- [Task] Copy all lines below containing "phase".

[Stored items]
Computed values

| crystal | space group | case | theory | remark | result |
|---|---|---|---|---|---|
| substitutional nitrogen at the O site in the 180° polarization domain wall lying on (010) in Pca2_1 Hf0.5Zr0.5O2 | - | with the tetragonal pattern kept and the polar layers in register, cations ordered in planes that alternate along c, at +1% biaxial strain across the polar axis, charge -1, defect at (0.25, 0.75, 0.25) of the non-polar parent's cell, 3-fold O site, one defect per 53 Å² of wall | LDA on r²SCAN+rVV10 geometries | not checked against measurements; uncorrected for its images' field, which can attract the wall | absolute energy difference between the two domains 0.016 eV |
| the reaction AlHI2* → AlHI* + I* on Al/Rh-terminated RhAl(110) | - | - | rev-vdW-DF2 | this method missed its lab check | apparent activation energy relative to the gas-phase reactant -2.99 eV |
| initially bare cubic TaN(100), after replacing 1.3 N per nm² by O | - | removal of one surface atom as TaO(g), 0.77 nm² cell | rev-vdW-DF2//r²SCAN+rVV10 | not checked against measurements; a rebuilt layer, which a real surface needn't reach; an upper bound; r2SCAN+rVV10's magnetism here may be an artefact; the starting surface has a lower form | removal energy of the most easily removed site found, with surface species providing any ligands 7.25 eV |
| tungstenite (S2W) | P63/mmc | beryllium substitutional on tungsten, with the pure elements as reservoirs | rev-vdW-DF2 with HSE06 band edges | a lower state may be missing; not checked against measurements | formation energy (EF = Eg/2) 3.96 eV; ground-state defect charge for EF − EV = Eg/2 -1 e |
| free pair of neutral zirconium and iodine atoms | - | lowest electronic state found, spin-unrestricted | scalar-relativistic CCSD(T) | less sure, as one determinant describes the pair poorly; unlike r2SCAN's | twice the total spin projection (2S_z) at 2.4 Å 1 |
| one V atom on free-standing monolayer 1T-HfS2 with two S vacancies, one in each face and as close as they can be | - | - | rev-vdW-DF2 on r²SCAN+rVV10 geometries | the same calculation in r2SCAN+rVV10 missed its lab check | depth of the deepest binding site below the free-atom energy (positive if bound) 4.03 eV; energy of the transition state for crossing the sheet, with the free atom as zero -2.54 eV; energy at the most stable site relative to an adatom on the pristine sheet -0.17 eV; energy of the penetration transition state referenced to the adatom on the pristine sheet 1.33 eV |
| an isolated pair of neutral He and Nb atoms | - | lowest electronic state found, relative to the separate atoms | scalar-relativistic CCSD(T) | not checked against measurements | interatomic potential at 0.7 Å 74.00 eV; interatomic potential at 0.8 Å 46.79 eV; interatomic potential at 0.9 Å 30.39 eV; interatomic potential at 1 Å 19.79 eV; interatomic potential at 1.1 Å 12.77 eV; interatomic potential at 1.2 Å 8.170 eV |
| gaseous AlF2Cl⁻ | - | doublet, anion of: chlorodifluoroaluminium | ωB97X-D3(BJ) | - | q_Hirshfeld(Al) 0.16 e; Hirshfeld (stockholder) charge of each F atom -0.38 e; q_Hirshfeld(Cl) -0.39 e; integrated spin density on the Al atom (Hirshfeld partitioning) 0.82; spin population (Hirshfeld) of each fluorine atom 0.05; integrated spin density on the Cl atom (Hirshfeld partitioning) 0.08 |
| gaseous Y(SiH3)3 | - | name: tris(silyl)yttrium | binary-encounter-Bethe (BEB) theory on Hartree-Fock orbitals with an ωB97M-V threshold | not checked against measurements; Hartree-Fock's electronic state may differ from DFT's | total electron-impact ionization cross section Q_ion(70 eV) 19.1 Å²; total electron-impact ionization cross section Q_ion(100 eV) 17.5 Å²; total electron-impact ionization cross section Q_ion(200 eV) 12.8 Å²; total electron-impact ionization cross section Q_ion(500 eV) 7.03 Å²; total electron-impact ionization cross section Q_ion(1000 eV) 4.15 Å² |
| aqueous Sc-O scission with H3PO4 as the etching species (Sc(OH)F(H2O)-OSc(OH)2(H2O) cluster for Sc2O3) | - | 3 further explicit waters, etchant at 1 mol/L, a path on which the metal first binds the new group | ωB97M-V/SMD//B3LYP-D4 | this method missed its lab check; rough, as its top isn't a saddle; the metal has fewer neighbors than in many solids, so may react far more easily than its film; the metal may hold too few waters; ωB97M-V's barriers on metals are below measured ones; forms with a further bridge, which can be much lower, were left out | Gibbs free energy barrier at 25 °C (largest rise from the reactants or any preceding minimum) 34.9 kJ/mol; log₁₀(k_TST/s⁻¹) per bond (25 °C, [etchant] = 1 M) 6.7 |
| wurtzite AlN with Ca on 12.5% of the cation sites and Sn on 12.5% of the cation sites | - | stress-free, one quasi-random Al36Ca6Sn6N48 cell | GGA-PBEsol | the same calculation in r2SCAN+rVV10 missed its lab check | k_t² 8.4 % |
| MeNH2 adsorbed on Si(100)-(2×1), with one H on each dimer atom | - | coverage 0.85 per nm², intact | rev-vdW-DF2//r²SCAN+rVV10 | not checked against measurements | adsorption energy (negative if bound) -0.27 eV |
| gas-phase abstraction Ru(C2H5)Cp(CO)2 + NH2 → Ru(CH3CH)Cp(CO)2 + NH3 | - | - | PBE0-D3(BJ)//ωB97X-D3(BJ) | the same calculation in ωB97M-V missed its lab check on transition metals' reaction enthalpies | enthalpy of reaction at 298 K -46.6 kJ/mol |
| COOH(ads) → CO(ads) + OH(ads) on Mo(111) | - | - | rev-vdW-DF2 | not checked against measurements | energy change of the surface reaction, each species adsorbed on its own -1.03 eV |
| titanium nitride TiN | Fm-3m | substrate-free layer, 0.21 nm thick, parallel to the (100) plane, 1 atomic layer | RPBE on rescaled r²SCAN geometries | this method missed its lab check on elements' work functions | work function Φ 3.73 eV |
| indium arsenide InAs | F-43m | substitutional Zn solute on the In site at a coherent (111) twin boundary, a rotation twin, charge -1 | r2SCAN meta-GGA | not checked against measurements | dopant segregation energy at the site closest to the fault plane, taken from the side of the polar fault with the lower dopant energy, negative values meaning segregation is favored 0.021 eV; minimum segregation energy over sites near the planar fault, for the side of the polar fault on which the defect has the lower energy, negative if bound to the fault 0.000 eV |
| the gas-phase dissociative electron attachment e⁻ + ZnMe(NCO) → Zn(NCO) + CH3⁻ | - | - | r²SCAN-D4//ωB97X-D3(BJ) | not checked against measurements | thermochemical threshold at 0 K 3.25 eV |
| HCl adsorbed on bare Ag(111) | - | coverage 0.87 per nm², intact | rev-vdW-DF2 | the same calculation in r2SCAN+rVV10 missed its lab check | adsorption energy (negative if bound) -0.18 eV |
| normal Hf-O bond near the interface of a-HfO2 on a-In2O3 | - | 2.0 Å into the amorphous HfO2 from interface 1, total charge 0, reaction: Hf-O + H2 → Hf-H + H-O | RPBE | one path at one site in one model; an end point may not be fully relaxed; the path dips below its end; the products have a lower arrangement; not checked against measurements | EFS − E(site⁰) − E(H2, gas) 2.00 eV |
| formation of the RuO2(OH)⁺/OH⁻ ion pair in electron collisions with free RuO2(OH)2 molecules | - | - | PBE0-D3(BJ)//ωB97X-D3(BJ) | not checked against measurements | thermochemical threshold at 0 K 11.27 eV |
| surface reaction SiCH2CHCH2* → CH2CHCH2* + Si* on the Si-terminated NiSi2(111) surface | - | - | rev-vdW-DF2 | this method missed its lab check | forward barrier Ea,fwd, referenced to the adsorbed reactant 0.80 eV |
| adsorbed NH on the Si-terminated (011) facet of IrSi (axes chosen so that b < a < c) | - | - | rev-vdW-DF2 | - | minimum bond length from adsorbed-species nitrogen to surface silicon 1.73 angstrom; minimum bond length from adsorbed-species nitrogen to surface iridium 2.12 angstrom; N–H bond length in the adsorbate 1.03 angstrom |
| HBr + bare wurtzite ZnO(10-10) system | - | coverage 0.75 per nm², intact | r²SCAN+rVV10 | at best metastable, as a reacted form is lower in r2SCAN+rVV10 | min. d(Br–Zn), adsorbate Br to surface Zn 2.64 angstrom; largest change in Br-H bond length on adsorption 0.014 angstrom |
| the aqueous cleavage of the Si-N bond of Si(NH2)3-NHSi(OH)3 (a cluster model of silicon nitride) by water (helped by H3PO4) | - | 3 further explicit waters, etchant at 1 mol/L, associative path | ωB97M-V/SMD//B3LYP-D4 | this method missed its lab check | Eel(reactant complex) − Eel(separated reactants) -86.1 kJ/mol; electronic energy of TS1 (Si–O bond formation) relative to the isolated reactants -74.7 kJ/mol; Eel(INT1, adduct) − Eel(separated reactants) -122.3 kJ/mol; electronic energy of TS2 (2 H transfers) relative to the separated reactants -106.5 kJ/mol; electronic energy of the addition intermediate Int2 relative to the separated-reactant asymptote -172.8 kJ/mol; relative electronic energy of TS3 (transfer of 2 H, separated reactants = 0) -95.7 kJ/mol |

- [The answer]
| the reaction AlHI2* → AlHI* + I* on Al/Rh-terminated RhAl(110) | - | - | rev-vdW-DF2 | this method missed its lab check | apparent activation energy relative to the gas-phase reactant -2.99 eV |
| gas-phase abstraction Ru(C2H5)Cp(CO)2 + NH2 → Ru(CH3CH)Cp(CO)2 + NH3 | - | - | PBE0-D3(BJ)//ωB97X-D3(BJ) | the same calculation in ωB97M-V missed its lab check on transition metals' reaction enthalpies | enthalpy of reaction at 298 K -46.6 kJ/mol |
| the gas-phase dissociative electron attachment e⁻ + ZnMe(NCO) → Zn(NCO) + CH3⁻ | - | - | r²SCAN-D4//ωB97X-D3(BJ) | not checked against measurements | thermochemical threshold at 0 K 3.25 eV |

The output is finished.